§ **Problem details**:
Report each line of the data that has "model" somewhere in it.

§ **Information provided**:
---

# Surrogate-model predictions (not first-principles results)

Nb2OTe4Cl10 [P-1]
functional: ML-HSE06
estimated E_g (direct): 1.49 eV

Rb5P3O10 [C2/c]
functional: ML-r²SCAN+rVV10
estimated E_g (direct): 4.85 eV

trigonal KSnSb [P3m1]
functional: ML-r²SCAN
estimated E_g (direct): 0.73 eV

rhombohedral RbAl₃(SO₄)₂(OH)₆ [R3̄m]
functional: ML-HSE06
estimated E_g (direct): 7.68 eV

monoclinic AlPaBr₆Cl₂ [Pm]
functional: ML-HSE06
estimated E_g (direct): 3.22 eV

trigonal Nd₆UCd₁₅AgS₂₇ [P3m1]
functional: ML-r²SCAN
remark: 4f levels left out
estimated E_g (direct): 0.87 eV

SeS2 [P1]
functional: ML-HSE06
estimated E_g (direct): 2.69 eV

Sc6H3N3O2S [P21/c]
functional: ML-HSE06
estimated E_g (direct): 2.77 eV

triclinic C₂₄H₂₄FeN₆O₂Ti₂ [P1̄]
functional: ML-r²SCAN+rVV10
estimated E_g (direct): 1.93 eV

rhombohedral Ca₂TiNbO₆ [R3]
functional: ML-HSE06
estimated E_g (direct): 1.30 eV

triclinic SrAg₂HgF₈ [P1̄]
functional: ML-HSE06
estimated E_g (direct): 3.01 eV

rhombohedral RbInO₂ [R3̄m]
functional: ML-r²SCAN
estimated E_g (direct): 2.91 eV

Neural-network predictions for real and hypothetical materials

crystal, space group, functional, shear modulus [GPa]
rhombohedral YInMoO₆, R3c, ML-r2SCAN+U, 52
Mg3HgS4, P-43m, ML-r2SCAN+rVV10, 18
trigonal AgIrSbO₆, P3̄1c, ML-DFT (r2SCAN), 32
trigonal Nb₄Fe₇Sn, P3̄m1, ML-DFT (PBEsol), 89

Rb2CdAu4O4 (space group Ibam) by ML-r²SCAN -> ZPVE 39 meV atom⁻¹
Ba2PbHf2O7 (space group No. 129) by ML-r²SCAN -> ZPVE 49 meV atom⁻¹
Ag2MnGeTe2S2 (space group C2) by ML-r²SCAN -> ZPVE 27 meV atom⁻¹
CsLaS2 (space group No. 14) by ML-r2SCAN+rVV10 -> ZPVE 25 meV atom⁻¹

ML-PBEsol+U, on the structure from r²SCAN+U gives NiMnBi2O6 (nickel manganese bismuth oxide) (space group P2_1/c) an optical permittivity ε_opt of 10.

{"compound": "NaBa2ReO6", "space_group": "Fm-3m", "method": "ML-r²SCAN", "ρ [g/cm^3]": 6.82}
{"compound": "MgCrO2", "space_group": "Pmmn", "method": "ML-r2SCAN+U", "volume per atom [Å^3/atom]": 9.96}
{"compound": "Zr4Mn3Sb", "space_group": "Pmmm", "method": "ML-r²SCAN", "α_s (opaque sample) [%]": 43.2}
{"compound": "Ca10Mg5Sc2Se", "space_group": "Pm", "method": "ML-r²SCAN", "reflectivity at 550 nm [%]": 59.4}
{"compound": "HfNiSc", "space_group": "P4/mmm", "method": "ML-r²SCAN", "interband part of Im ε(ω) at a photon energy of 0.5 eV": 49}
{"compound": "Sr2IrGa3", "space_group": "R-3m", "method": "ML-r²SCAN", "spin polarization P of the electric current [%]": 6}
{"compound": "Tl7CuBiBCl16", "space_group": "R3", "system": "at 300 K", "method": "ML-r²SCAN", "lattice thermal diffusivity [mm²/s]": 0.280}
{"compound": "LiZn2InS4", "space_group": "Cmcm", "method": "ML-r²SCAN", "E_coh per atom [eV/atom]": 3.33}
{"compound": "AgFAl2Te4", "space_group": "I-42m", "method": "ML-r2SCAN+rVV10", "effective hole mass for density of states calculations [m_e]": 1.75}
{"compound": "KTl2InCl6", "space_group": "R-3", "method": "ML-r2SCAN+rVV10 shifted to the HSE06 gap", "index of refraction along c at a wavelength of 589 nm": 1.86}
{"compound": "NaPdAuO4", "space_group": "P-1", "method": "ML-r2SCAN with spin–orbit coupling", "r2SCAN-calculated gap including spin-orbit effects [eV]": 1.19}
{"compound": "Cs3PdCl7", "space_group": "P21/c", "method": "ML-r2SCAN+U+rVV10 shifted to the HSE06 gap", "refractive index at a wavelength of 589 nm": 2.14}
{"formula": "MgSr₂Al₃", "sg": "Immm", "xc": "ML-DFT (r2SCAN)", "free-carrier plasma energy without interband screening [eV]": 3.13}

---

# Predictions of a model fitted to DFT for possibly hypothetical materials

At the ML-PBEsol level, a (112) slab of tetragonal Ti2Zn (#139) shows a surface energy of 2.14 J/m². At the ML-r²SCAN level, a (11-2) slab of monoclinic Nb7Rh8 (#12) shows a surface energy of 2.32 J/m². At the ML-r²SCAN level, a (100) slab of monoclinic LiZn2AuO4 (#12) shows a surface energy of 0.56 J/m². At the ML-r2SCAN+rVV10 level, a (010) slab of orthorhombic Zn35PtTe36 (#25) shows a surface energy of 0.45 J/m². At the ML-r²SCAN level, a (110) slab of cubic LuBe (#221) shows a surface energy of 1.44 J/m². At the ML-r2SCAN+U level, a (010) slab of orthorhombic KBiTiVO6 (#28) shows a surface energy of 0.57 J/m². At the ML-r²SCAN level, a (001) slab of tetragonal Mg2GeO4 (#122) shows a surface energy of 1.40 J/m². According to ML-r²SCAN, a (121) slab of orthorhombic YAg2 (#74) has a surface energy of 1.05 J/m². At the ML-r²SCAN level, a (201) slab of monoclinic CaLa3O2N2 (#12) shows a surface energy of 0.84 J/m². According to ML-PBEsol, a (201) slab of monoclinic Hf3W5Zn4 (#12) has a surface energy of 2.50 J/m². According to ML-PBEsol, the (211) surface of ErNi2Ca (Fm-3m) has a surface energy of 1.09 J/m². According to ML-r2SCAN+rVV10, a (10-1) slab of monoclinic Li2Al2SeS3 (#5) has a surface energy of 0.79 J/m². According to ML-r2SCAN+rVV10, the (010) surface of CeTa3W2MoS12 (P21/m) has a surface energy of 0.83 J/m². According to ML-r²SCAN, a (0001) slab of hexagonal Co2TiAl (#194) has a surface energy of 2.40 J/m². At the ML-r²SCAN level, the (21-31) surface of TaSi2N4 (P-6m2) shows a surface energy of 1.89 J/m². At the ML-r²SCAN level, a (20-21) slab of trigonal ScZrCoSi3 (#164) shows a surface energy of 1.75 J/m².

---

§ **Result of this exercise**:
# Surrogate-model predictions (not first-principles results)
# Predictions of a model fitted to DFT for possibly hypothetical materials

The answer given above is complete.